◆ Problem ◆
Your answer should consist of the lines in the listing that hold "result".

◆ Exercise data ◆

+ + + + +

First-principles data

Task: estimate the DFT (PBEsol) result for LaCo3Ni2 [Cmmm].
Answer: mean nearest-neighbour (NN) distance of cobalt for a coordination number of 6 2.410 Å

Task: estimate the DFT (PBEsol) result for orthorhombic LaCo$_{4}$Ni [Cmmm, #65].
Answer: mean nearest-neighbour (NN) distance of cobalt for a coordination number of 6 2.402 Å

Task: estimate the DFT (PBEsol) result for orthorhombic YCo$_{3}$Ni$_{2}$ [Cmmm, #65].
Answer: mean nearest-neighbour (NN) distance of cobalt for a coordination number of 6 2.384 Å

Task: estimate the DFT (PBEsol) result for orthorhombic GdCo$_{4}$Ni [Cmmm, #65].
Answer: mean nearest-neighbour (NN) distance of cobalt for a coordination number of 6 2.383 Å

+ + + + +

◆ Exercise answer ◆
Task: estimate the DFT (PBEsol) result for LaCo3Ni2 [Cmmm].
Task: estimate the DFT (PBEsol) result for orthorhombic LaCo$_{4}$Ni [Cmmm, #65].
Task: estimate the DFT (PBEsol) result for orthorhombic YCo$_{3}$Ni$_{2}$ [Cmmm, #65].
Task: estimate the DFT (PBEsol) result for orthorhombic GdCo$_{4}$Ni [Cmmm, #65].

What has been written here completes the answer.